What needs to be done: Where does the string "surface" occur in the records? Copy each line that holds it.

[Stored items]
= = = = =
First-principles data

| crystal | symmetry | system | theory | nuclear quadrupole coupling constant (NQCC) of gallium-69 [MHz] | ∫(ρ↑ − ρ↓) dV over the atom's Voronoi cell [electrons] |
|---|---|---|---|---|---|
| wurtzite GaN | P63mc | (B_{Ga}–N_{i}) defect complex, charge 0, spin 1/2, about Cs symmetry, nucleus: Ga with 4 N at 1.91 to 2.01 Å, 2.41 Å from the atom with the most spin, mean of 2 alike | PBEsol on HSE06 geometries | 34.8 | 0.021 |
DFT results

Calculations on anatase TiO2 with 1 Mg for Ti and 2 Ta for Ti in 8 formula units (lowest arrangement found, stress-free, space group Cm) with r2SCAN+rVV10 (remark: not checked against measurements) yield an average Ta–ligand bond length of 1.970 angstrom, a shortest bond distance involving tantalum of 1.916 angstrom, an effective number of neighbours coordinating tantalum of 5.9, a greatest distance of any Ta atom from its ideal site of 0.06 angstrom, an average Ti–ligand bond length of 1.948 angstrom and a shortest bond distance involving titanium of 1.862 angstrom.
DFT (PBE) gives V_P⁰ in Al2NP (R3m) (under +0.75% of biaxial strain in the (0001) plane (on the ordered crystal's own axes), 28-atom cell, from the pure elements) a formation energy of 1.59 eV.
HSEsol gives a (110)-oriented slab of InAs (about 9 Å thick, with P for the outermost As) an electron affinity of 4.01 eV.
HSE06@PBE gives the (11-20) surface of LuF3 (P-3m1) (3.9 Å film) an ionization energy of 11.76 eV.
DFT (PBEsol) gives O_i⁰ in AuPd (R-3m) (under +0.8% of biaxial strain in the (0001) plane ({111} on the underlying cubic axes), 32-atom cell, Au-rich) (remark: doubtful) a formation energy of 1.03 eV.
r2SCAN meta-GGA predicts that GaIrLi2(110) (F-43m) (6.3 Å film) has a work function of 3.74 eV.
WC gives FeCo2Pt3 (C2/m) a magnetic moment of 1.34 μB per atom.
DFT (PBE) gives the (010) surface of NaY2ScS4 (C2/m) (9.7 Å film) a surface energy of 0.93 J/m².
DFT (PBEsol) predicts that a neutral N vacancy (site 1 of 6) in ScAl5N6 (Cm) (36-atom cell, from the pure elements) has a formation energy of 5.16 eV.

Computed values

1. Co2AlSi2 [P-3m1]: the RPA on formation and cohesion (on PBEsol's orbitals) (remark: from ferromagnetic hcp Co) formation energy by the RPA -0.42 eV per atom
2. LaB2N3(001) surface [C2221]: r2SCAN+rVV10 ionization energy 2.2 eV
3. Mn7Al10Pb2 [P4/nmm]: DFT-r2SCAN (remark: the magnetic order is undecided) largest atomic moment 3.14 μB, magnetisation 0.00 T, size of the spin polarisation at Fermi level 0.0 %, lead of parallel spins over the best other order -32 meV per magnetic atom
4. MgPt2Au(001) surface [P2/m]: DFT-r2SCAN surface energy 1.0 J/m2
= = = = =
Problem solution:
HSE06@PBE gives the (11-20) surface of LuF3 (P-3m1) (3.9 Å film) an ionization energy of 11.76 eV.
DFT (PBE) gives the (010) surface of NaY2ScS4 (C2/m) (9.7 Å film) a surface energy of 0.93 J/m².
2. LaB2N3(001) surface [C2221]: r2SCAN+rVV10 ionization energy 2.2 eV
4. MgPt2Au(001) surface [P2/m]: DFT-r2SCAN surface energy 1.0 J/m2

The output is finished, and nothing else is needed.